◆ Goal of the exercise: Lines before the one containing "For each compound: ML-estimated" are left out; that line and all after it, through the end of the records, must be transcribed exactly.

[Saved data entries]
Estimates, from a fitted model

For each compound: ML-estimated thermal conductivity [W/(m K)]; ML-estimated highest phonon frequency [cm-1]; ML-estimated hardness [GPa]; ML-estimated melting temperature T_m [K]
Ni₅B: 42 580 6.9 1500
Sn₃P₂: 24 230 1.8 780
Nd₃La₅S₁₂: 1.4 320 3.1 1900
P6̄ Ba₁₂Nd₂P₇: 0.71 220 1.9 1300
F4̄3m Hg₀.₉Cd₀.₁Te: 1.0 150 0.38 910
Li2K12Ge7: 0.8 370 1.2 810
Ca₁₂In₃Sb₁₀As: 1.2 230 2.5 1500
CeCo₄Bi₁₂: 1.6 190 2.2 840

◆ Exercise result:
For each compound: ML-estimated thermal conductivity [W/(m K)]; ML-estimated highest phonon frequency [cm-1]; ML-estimated hardness [GPa]; ML-estimated melting temperature T_m [K]
Ni₅B: 42 580 6.9 1500
Sn₃P₂: 24 230 1.8 780
Nd₃La₅S₁₂: 1.4 320 3.1 1900
P6̄ Ba₁₂Nd₂P₇: 0.71 220 1.9 1300
F4̄3m Hg₀.₉Cd₀.₁Te: 1.0 150 0.38 910
Li2K12Ge7: 0.8 370 1.2 810
Ca₁₂In₃Sb₁₀As: 1.2 230 2.5 1500
CeCo₄Bi₁₂: 1.6 190 2.2 840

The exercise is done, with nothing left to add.